Working from the records below, repeat exactly the lines starting at the line that contains "N -3.225 1.889 2.827" and ending at the line that contains "N -7.979 -0.948 8.081", inclusive.

Information:
--*--
Relaxed point defects in Li3Ga5N6 (R3m)

Each is one defect in a periodic cell, named by the atoms that it adds and removes. Nearby atoms may have rearranged, and its site needn't be the most stable one. Unless it was free, the lattice is the bulk crystal's, which may come from another functional.

One N vacancy (Ga40Li24N47, charge +3), loosely relaxed in r2SCAN:
111
Lattice="-6.4899 -3.7469 8.0467 0 7.4939 8.0467 -6.4899 3.7469 -8.0467" pbc="T T T"
Li -6.499 3.749 -6.092
N -4.929 2.841 -5.398
N -8.099 2.855 -5.408
N -6.492 5.545 -5.387
N -6.5 1.919 -2.58
N -8.095 4.67 -2.553
N -4.885 4.682 -2.58
N -9.736 1.874 -2.472
N -3.221 1.909 -2.494
N -6.493 7.496 -2.455
Ga -4.843 2.818 -1.964
Ga -8.147 2.807 -1.907
Ga -6.487 5.652 -1.937
Li -3.245 1.903 -0.028
N -8.066 2.821 0.047
N -4.897 2.842 -0.01
N -6.5 5.583 0.022
Li -6.497 7.498 -0.039
Li -9.732 1.872 0.127
Ga -6.466 1.906 0.417
Ga -4.905 4.686 0.426
Ga -8.075 4.665 0.505
Li -6.384 -0.065 1.909
Li -3.207 0.277 1.888
Li -4.708 2.803 1.888
Li -3.283 5.639 1.934
Li -7.963 8.34 1.941
Li -9.717 0.093 1.984
Li -8.181 2.743 1.987
Li -11.277 2.758 1.995
Li -1.673 2.773 2.014
Li -9.744 5.623 1.955
Li -6.465 5.755 1.969
Li -4.97 8.338 1.971
N -8.171 4.721 2.648
N -1.688 4.721 2.644
N -9.767 7.456 2.636
N -7.95 -0.924 2.655
N -6.418 1.72 2.652
N -11.294 4.72 2.661
N -4.811 4.721 2.68
N -3.25 7.424 2.676
N -9.7 1.854 2.935
N -3.247 1.907 2.96
N -6.489 7.493 3
Ga -11.389 0.915 3.549
Ga -9.733 3.783 3.548
Ga -8.16 6.52 3.546
Ga -6.482 9.426 3.545
Ga -8.053 0.9 3.583
Ga -1.569 0.912 3.583
Li -6.511 3.835 3.555
Ga -3.22 3.847 3.553
Ga -4.828 6.533 3.588
Li -9.447 9.201 3.667
Ga -4.918 1.403 3.764
N -8.084 0.921 5.495
N -9.74 3.762 5.465
N -3.233 3.757 5.471
N -11.337 6.547 5.493
N -8.158 6.543 5.468
N -1.624 6.543 5.471
N -6.506 -1.871 5.551
N -4.878 0.946 5.554
N -6.509 3.708 5.551
N -4.849 6.545 5.568
Ga -6.553 7.529 5.928
Ga -9.74 1.876 6
Ga -4.901 4.568 6.047
Ga -3.164 7.579 6.048
Ga -4.826 -0.963 6.136
Ga -3.196 1.88 6.077
Ga -11.381 4.664 6.11
Ga -8.106 4.658 6.083
Ga -1.592 4.667 6.119
Ga -9.751 7.525 6.141
Ga -8.147 -0.913 6.186
Ga -6.527 1.892 6.188
Ga -4.815 6.523 7.929
N -9.738 1.872 7.996
N -3.24 1.874 8.034
Li -6.514 3.731 8.029
N -8.157 4.686 8.038
N -4.848 4.672 8.047
N -6.489 7.49 7.98
N -3.231 7.479 8.047
N -0.002 7.483 8.036
N -8.081 -0.912 8.114
N -4.908 -0.918 8.079
N -6.499 1.828 8.115
N -11.331 4.706 8.069
N -1.674 4.71 8.066
N -9.725 7.443 8.094
Ga -6.489 -1.845 8.544
Ga -4.895 0.916 8.544
Ga -9.757 3.774 8.475
Ga -3.238 3.78 8.537
Ga -8.133 6.516 8.462
Ga -1.652 6.531 8.539
Ga -8.101 0.927 8.559
Ga -11.325 6.53 8.552
Li -8.028 4.544 9.935
Li -5.077 4.512 9.942
Li -6.488 1.927 10.061
N -6.516 3.732 11.004
Li -6.472 -0.012 11.643
Ga -8.188 2.738 11.599
Ga -4.821 2.773 11.629
Li -9.819 5.598 11.602
Ga -6.915 5.431 11.808
Ga -6.47 3.699 14.127

One N vacancy (Ga40Li24N47, charge -3), loosely relaxed in r2SCAN:
111
Lattice="-6.4899 -3.7469 8.0467 0 7.4939 8.0467 -6.4899 3.7469 -8.0467" pbc="T T T"
Li -6.488 4.012 -6.15
N -8.057 2.866 -5.413
N -4.951 2.874 -5.403
N -6.519 5.576 -4.948
N -9.732 1.873 -2.571
N -6.5 1.913 -2.576
N -3.249 1.87 -2.503
N -4.853 4.647 -2.481
N -8.141 4.65 -2.507
N -6.502 7.502 -2.287
Ga -8.188 2.78 -1.917
Ga -4.828 2.767 -1.904
Ga -6.504 5.618 -1.939
Li -6.49 7.496 -0.122
N -9.748 0.005 0.034
N -8.124 2.82 0.034
N -4.897 2.804 0.047
N -6.487 5.547 0.036
Li -3.157 1.889 0.211
Li -9.978 2.004 0.161
Ga -6.526 1.915 0.474
Ga -8.126 4.686 0.471
Ga -4.888 4.659 0.471
Li -6.511 0.009 1.908
Li -9.958 5.486 1.904
Li -3.211 5.596 1.931
Li -3.231 0.08 1.966
Li -9.797 0.171 1.969
Li -1.366 2.691 1.952
Li -8.284 2.776 1.977
Li -4.817 2.783 1.985
Li -6.503 5.734 1.966
Li -8.014 8.365 1.964
Li -4.971 8.383 1.968
Li -11.573 2.931 2.25
N -8.076 -0.882 2.598
N -4.944 -0.897 2.578
N -6.52 1.812 2.596
N -8.211 4.72 2.639
N -4.79 4.715 2.631
N -1.641 4.69 2.623
N -9.757 7.411 2.629
N -3.237 7.406 2.629
N -3.223 1.868 2.846
N -9.754 1.884 3.008
N -6.5 7.499 2.966
N -11.335 4.728 3.088
Ga -8.089 0.918 3.539
Ga -4.91 0.931 3.466
Li -6.514 3.75 3.538
Ga -3.189 3.751 3.492
Ga -8.204 6.517 3.526
Ga -4.821 6.528 3.537
Ga -6.504 9.464 3.525
Ga -11.41 0.918 3.636
Ga -1.608 0.905 3.623
Ga -9.749 3.797 3.638
N -6.55 -1.885 5.33
N -4.891 0.979 5.34
N -3.243 3.774 5.426
N -1.651 6.534 5.425
N -8.082 0.916 5.459
N -6.49 3.752 5.534
N -8.154 6.543 5.47
N -4.854 6.547 5.464
N -11.343 6.598 5.54
N -9.696 3.75 5.566
Ga -9.705 1.854 6.042
Ga -3.275 1.88 6.017
Ga -6.51 7.502 5.972
Ga -8.119 -0.978 6.091
Ga -4.869 -0.953 6.094
Ga -6.466 1.902 6.09
Ga -11.361 4.698 6.112
Ga -8.055 4.669 6.143
Ga -4.898 4.654 6.097
Ga -1.632 4.686 6.142
Ga -3.236 7.53 6.1
Ga -9.749 7.577 6.133
N -7.92 -0.962 8.024
N -6.404 1.747 8.023
N -9.698 1.845 8.025
N -3.214 1.931 7.969
N -4.838 4.706 8.05
N -0.047 7.419 7.965
N -6.508 7.501 7.971
N -11.291 4.717 8.085
N -8.127 4.707 8.093
N -1.689 4.712 8.087
N -3.256 7.45 8.051
Ga -6.057 -1.745 8.224
Ga -4.814 0.536 8.224
Li -6.469 3.674 8.263
Ga -8.015 0.875 8.497
Ga -9.726 3.768 8.517
Ga -3.254 3.76 8.536
Ga -4.852 6.544 8.491
Ga -1.647 6.547 8.537
Ga -11.368 6.572 8.517
Ga -8.169 6.561 8.517
Li -6.275 1.732 10.004
Li -8.075 4.645 10.03
Li -4.927 4.623 10.015
N -6.477 3.725 10.892
Ga -8.095 2.754 11.54
Ga -6.512 5.651 11.508
Li -9.751 5.64 11.589
Li -3.245 5.62 11.56
Ga -4.833 2.809 11.672
Li -6.531 0.026 11.857
Ga -6.516 3.764 14.065

One N vacancy (Ga40Li24N47, charge +1), loosely relaxed in r2SCAN:
111
Lattice="-6.4899 -3.7469 8.0467 0 7.4939 8.0467 -6.4899 3.7469 -8.0467" pbc="T T T"
Li -6.491 3.769 -6.111
N -4.933 2.84 -5.401
N -8.049 2.851 -5.401
N -6.475 5.559 -5.398
N -6.5 1.898 -2.573
N -8.093 4.671 -2.577
N -4.886 4.669 -2.567
N -3.245 1.875 -2.464
N -6.495 7.494 -2.467
N -9.753 1.881 -2.398
Ga -8.122 2.81 -1.916
Ga -4.844 2.792 -1.927
Ga -6.487 5.655 -1.931
Li -9.781 1.892 0.04
N -8.096 2.83 0.035
N -4.91 2.83 0.026
N -6.491 5.573 0.024
Li -3.223 1.874 0.065
Li -6.496 7.495 0.071
Ga -6.496 1.901 0.478
Ga -8.078 4.669 0.488
Ga -4.895 4.668 0.477
Li -6.49 -0.004 1.94
Li -9.756 5.605 1.938
Li -3.247 5.619 1.948
Li -9.737 0.081 1.99
Li -3.25 0.08 1.981
Li -1.679 2.746 1.976
Li -8.188 2.765 1.988
Li -4.792 2.772 1.979
Li -6.486 5.713 1.988
Li -8.043 8.384 1.983
Li -4.949 8.373 1.989
Li -11.356 2.809 2.191
N -8.056 -0.901 2.641
N -6.496 1.804 2.637
N -8.173 4.722 2.646
N -4.805 4.718 2.645
N -1.681 4.716 2.638
N -9.74 7.414 2.645
N -3.245 7.42 2.644
N -4.931 -0.902 2.661
N -11.297 4.695 2.655
N -9.747 1.88 2.921
N -3.244 1.875 2.931
N -6.493 7.495 2.94
Ga -8.078 0.915 3.543
Ga -4.912 0.929 3.521
Ga -1.593 0.908 3.547
Ga -3.243 3.79 3.546
Ga -8.15 6.534 3.548
Ga -6.49 9.409 3.547
Ga -11.388 0.885 3.563
Ga -9.705 3.795 3.563
Li -6.485 3.751 3.573
Ga -4.828 6.533 3.553
N -6.5 -1.854 5.463
N -8.094 0.928 5.468
N -4.889 0.932 5.463
N -9.732 3.769 5.479
N -3.245 3.766 5.474
N -11.337 6.543 5.47
N -4.85 6.545 5.476
N -1.641 6.548 5.475
N -8.138 6.553 5.476
N -6.494 3.746 5.581
Ga -4.86 -0.944 5.911
Ga -9.737 1.873 6.007
Ga -3.238 1.878 6.007
Ga -6.49 7.494 6.005
Ga -8.15 -0.944 6.106
Ga -6.499 1.91 6.108
Ga -11.388 4.66 6.114
Ga -8.086 4.672 6.12
Ga -4.896 4.668 6.113
Ga -1.599 4.67 6.12
Ga -9.741 7.498 6.132
Ga -3.248 7.524 6.114
N -6.461 -3.719 7.996
N -3.257 1.83 7.996
N -9.728 1.868 7.998
N -6.493 7.493 7.999
N -8.01 -0.916 8.061
N -6.458 1.769 8.061
Li -6.487 3.721 8.111
N -11.321 4.701 8.07
N -8.153 4.705 8.073
N -4.835 4.699 8.071
N -1.671 4.706 8.073
N -9.745 7.461 8.081
N -3.246 7.451 8.071
Ga -6.396 -1.789 8.51
Ga -4.896 0.805 8.507
Ga -8.088 0.92 8.531
Ga -9.737 3.775 8.525
Ga -3.257 3.767 8.523
Ga -11.329 6.529 8.535
Ga -8.142 6.543 8.523
Ga -4.84 6.538 8.505
Ga -1.649 6.55 8.523
Li -6.467 1.947 10.021
Li -8.045 4.63 10.026
Li -4.944 4.639 10.028
N -6.492 3.744 10.978
Li -6.528 0.019 11.643
Ga -8.15 2.785 11.593
Ga -4.83 2.793 11.594
Li -9.737 5.611 11.621
Li -3.244 5.616 11.621
Ga -6.507 5.659 11.568
Ga -6.489 3.736 14.052

One N vacancy (Ga40Li24N47, charge -1), loosely relaxed in r2SCAN:
111
Lattice="-6.4899 -3.7469 8.0467 0 7.4939 8.0467 -6.4899 3.7469 -8.0467" pbc="T T T"
Li -6.505 3.796 -6.076
N -8.059 2.835 -5.404
N -4.936 2.846 -5.388
N -6.527 5.536 -5.196
N -6.487 1.907 -2.566
N -9.723 1.867 -2.546
N -3.219 1.887 -2.482
N -8.121 4.666 -2.548
N -4.874 4.665 -2.526
N -6.496 7.498 -2.36
Ga -8.16 2.791 -1.926
Ga -4.818 2.782 -1.915
Ga -6.501 5.633 -1.927
Li -6.496 7.494 -0.055
N -9.746 -0.008 0.036
N -8.137 2.822 0.026
N -4.917 2.823 0.032
N -6.503 5.558 0.033
Li -9.895 1.937 0.114
Li -3.205 1.879 0.223
Ga -6.529 1.909 0.465
Ga -8.118 4.674 0.478
Ga -4.894 4.672 0.467
Li -6.511 -0.005 1.916
Li -9.942 5.498 1.886
Li -3.221 5.609 1.945
Li -9.763 0.125 1.99
Li -3.227 0.051 1.975
Li -8.245 2.769 1.98
Li -4.833 2.821 1.969
Li -1.591 2.751 2.013
Li -6.501 5.725 1.976
Li -8.029 8.363 1.966
Li -4.966 8.374 1.985
Li -11.459 2.922 2.263
N -8.055 -0.895 2.64
N -4.934 -0.892 2.599
N -6.53 1.818 2.577
N -8.203 4.718 2.63
N -4.8 4.724 2.638
N -1.654 4.711 2.638
N -9.758 7.395 2.62
N -3.23 7.413 2.644
N -3.225 1.889 2.827
N -9.759 1.888 2.966
N -11.317 4.699 2.96
N -6.5 7.488 2.959
Ga -4.914 0.968 3.407
Ga -8.088 0.916 3.54
Ga -3.228 3.778 3.517
Ga -8.196 6.513 3.523
Ga -4.82 6.534 3.547
Ga -11.408 0.906 3.596
Ga -1.614 0.9 3.581
Ga -9.722 3.805 3.626
Li -6.513 3.76 3.551
Ga -6.5 9.413 3.551
N -4.891 1.072 5.263
N -3.235 3.789 5.446
N -6.445 -1.82 5.459
N -8.09 0.922 5.464
N -9.707 3.761 5.545
N -8.147 6.547 5.466
N -11.338 6.575 5.53
N -4.84 6.558 5.472
N -1.619 6.564 5.467
N -6.497 3.774 5.554
Ga -4.767 -0.81 5.962
Ga -9.719 1.865 6.028
Ga -6.485 1.925 6.046
Ga -3.261 1.895 5.984
Ga -6.499 7.496 5.985
Ga -8.103 -0.959 6.136
Ga -11.368 4.682 6.124
Ga -8.072 4.68 6.144
Ga -4.892 4.673 6.104
Ga -1.611 4.691 6.131
Ga -9.736 7.548 6.122
Ga -3.228 7.545 6.113
N -6.482 -3.725 8.028
Ga -4.912 0.473 8.013
N -6.408 1.713 8.004
N -3.285 1.819 7.971
N -9.711 1.86 8.018
N -6.502 7.493 7.98
N -7.979 -0.948 8.081
N -11.306 4.709 8.09
N -8.133 4.705 8.096
N -4.835 4.691 8.056
N -1.692 4.698 8.079
N -3.247 7.448 8.064
Li -6.47 3.668 8.161
Ga -8.046 0.899 8.518
Ga -3.269 3.726 8.535
Ga -9.725 3.776 8.54
Ga -11.339 6.548 8.54
Ga -4.844 6.532 8.5
Ga -1.645 6.545 8.526
Ga -8.154 6.552 8.526
Ga -6.298 -1.766 8.619
Li -6.28 1.772 9.972
Li -8.029 4.644 10.043
Li -4.948 4.618 10.019
N -6.47 3.747 10.963
Ga -8.094 2.77 11.57
Li -9.732 5.623 11.611
Li -3.244 5.597 11.565
Ga -6.476 5.671 11.581
Ga -4.833 2.787 11.656
Li -6.537 0.029 11.769
Ga -6.478 3.787 14.09

One N vacancy (Ga40Li24N47, charge +2, atomic moments summing to 0.5 μB), relaxed in r2SCAN:
111
Lattice="-6.4899 -3.7469 8.0467 0 7.4939 8.0467 -6.4899 3.7469 -8.0467" pbc="T T T"
Li -6.496 3.749 -6.093
N -8.087 2.846 -5.409
N -4.929 2.842 -5.396
N -6.495 5.544 -5.39
N -6.5 1.915 -2.577
N -8.097 4.667 -2.562
N -4.887 4.679 -2.576
N -9.737 1.874 -2.467
N -3.237 1.904 -2.484
N -6.495 7.496 -2.451
Ga -8.147 2.802 -1.907
Ga -4.848 2.812 -1.947
Ga -6.49 5.648 -1.936
Li -3.246 1.897 -0.011
N -8.067 2.821 0.046
N -4.905 2.835 0.009
N -6.497 5.579 0.023
Li -6.495 7.496 -0.048
Li -9.734 1.872 0.122
Ga -4.903 4.678 0.449
Ga -6.476 1.898 0.457
Ga -8.077 4.663 0.5
Li -6.347 -0.086 1.945
Li -3.262 0.21 1.909
Li -4.733 2.783 1.925
Li -3.27 5.632 1.941
Li -7.971 8.344 1.948
Li -9.729 0.098 1.986
Li -11.285 2.763 1.998
Li -8.188 2.754 1.992
Li -1.685 2.767 2.004
Li -9.741 5.62 1.955
Li -6.473 5.75 1.971
Li -4.971 8.347 1.973
N -7.989 -0.915 2.647
N -6.447 1.749 2.644
N -1.689 4.72 2.645
N -9.754 7.449 2.635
--*--
Problem solution:
N -3.225 1.889 2.827
N -9.759 1.888 2.966
N -11.317 4.699 2.96
N -6.5 7.488 2.959
Ga -4.914 0.968 3.407
Ga -8.088 0.916 3.54
Ga -3.228 3.778 3.517
Ga -8.196 6.513 3.523
Ga -4.82 6.534 3.547
Ga -11.408 0.906 3.596
Ga -1.614 0.9 3.581
Ga -9.722 3.805 3.626
Li -6.513 3.76 3.551
Ga -6.5 9.413 3.551
N -4.891 1.072 5.263
N -3.235 3.789 5.446
N -6.445 -1.82 5.459
N -8.09 0.922 5.464
N -9.707 3.761 5.545
N -8.147 6.547 5.466
N -11.338 6.575 5.53
N -4.84 6.558 5.472
N -1.619 6.564 5.467
N -6.497 3.774 5.554
Ga -4.767 -0.81 5.962
Ga -9.719 1.865 6.028
Ga -6.485 1.925 6.046
Ga -3.261 1.895 5.984
Ga -6.499 7.496 5.985
Ga -8.103 -0.959 6.136
Ga -11.368 4.682 6.124
Ga -8.072 4.68 6.144
Ga -4.892 4.673 6.104
Ga -1.611 4.691 6.131
Ga -9.736 7.548 6.122
Ga -3.228 7.545 6.113
N -6.482 -3.725 8.028
Ga -4.912 0.473 8.013
N -6.408 1.713 8.004
N -3.285 1.819 7.971
N -9.711 1.86 8.018
N -6.502 7.493 7.98
N -7.979 -0.948 8.081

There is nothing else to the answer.